### THE TASK
Give all of the records again. Match them exactly.

### GIVEN DATA
DFT results

Y4PdGa12 (space group Im-3m) by r2SCAN+D3(BJ)-ATM (remark: doubtful) -> density of electronic states g(E) within roughly 0.4 eV on either side of the Fermi level 0.230 states/eV per atom
SbAs3Te6 (space group P21/m), P_As center (site 1 of 3), 1 in 12 by r2SCAN+D3(BJ) -> substitution energy 0.4 eV
Ag4C4N4TeS3 (space group Pm) by GGA-PBEsol -> electron effective mass 0.61 m₀
Nb6C5N (space group P-31m) by optB88-vdW -> density of electronic states g(E) within roughly 0.4 eV on either side of the Fermi level 0.438 states/eV per atom
Y3GeC (space group Pm-3m) by r²SCAN -> lattice parameter a 4.809 Å, crystal density 5.246 g/cc, mean NN distance 2.604 Å, average distance from Ge to its 12 nearest neighbors 3.401 Å
AgCdHgAlTe4 (space group I-4) by r²SCAN -> polycrystalline shear wave velocity 1.608 km/s, ΘD (elastic) 167.6 K
NiTeO4 (space group P-1) by HLE17 -> max. atomic spin moment ms 1.608 Bohr magnetons
Ba4Na4Se3SF4 (space group I4mm) by PET-MAD-S 1.6 (machine-learned potential) -> Voigt–Reuss–Hill shear modulus 21.90 GPa, VRH-averaged elastic modulus E 55.39 GPa, Γ-point frequency of the computational cell's topmost phonon branch 306.9 cm⁻¹, BaNaSeF–BaNaSF mixing energy (P4/nmm endmembers as reference) 2.076 meV atom⁻¹, polycrystalline Poisson's ratio ν (Hill average) 0.265, polycrystalline longitudinal elastic wave velocity vl 4.000 km/s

### ANSWER SECTION
DFT results

Y4PdGa12 (space group Im-3m) by r2SCAN+D3(BJ)-ATM (remark: doubtful) -> density of electronic states g(E) within roughly 0.4 eV on either side of the Fermi level 0.230 states/eV per atom
SbAs3Te6 (space group P21/m), P_As center (site 1 of 3), 1 in 12 by r2SCAN+D3(BJ) -> substitution energy 0.4 eV
Ag4C4N4TeS3 (space group Pm) by GGA-PBEsol -> electron effective mass 0.61 m₀
Nb6C5N (space group P-31m) by optB88-vdW -> density of electronic states g(E) within roughly 0.4 eV on either side of the Fermi level 0.438 states/eV per atom
Y3GeC (space group Pm-3m) by r²SCAN -> lattice parameter a 4.809 Å, crystal density 5.246 g/cc, mean NN distance 2.604 Å, average distance from Ge to its 12 nearest neighbors 3.401 Å
AgCdHgAlTe4 (space group I-4) by r²SCAN -> polycrystalline shear wave velocity 1.608 km/s, ΘD (elastic) 167.6 K
NiTeO4 (space group P-1) by HLE17 -> max. atomic spin moment ms 1.608 Bohr magnetons
Ba4Na4Se3SF4 (space group I4mm) by PET-MAD-S 1.6 (machine-learned potential) -> Voigt–Reuss–Hill shear modulus 21.90 GPa, VRH-averaged elastic modulus E 55.39 GPa, Γ-point frequency of the computational cell's topmost phonon branch 306.9 cm⁻¹, BaNaSeF–BaNaSF mixing energy (P4/nmm endmembers as reference) 2.076 meV atom⁻¹, polycrystalline Poisson's ratio ν (Hill average) 0.265, polycrystalline longitudinal elastic wave velocity vl 4.000 km/s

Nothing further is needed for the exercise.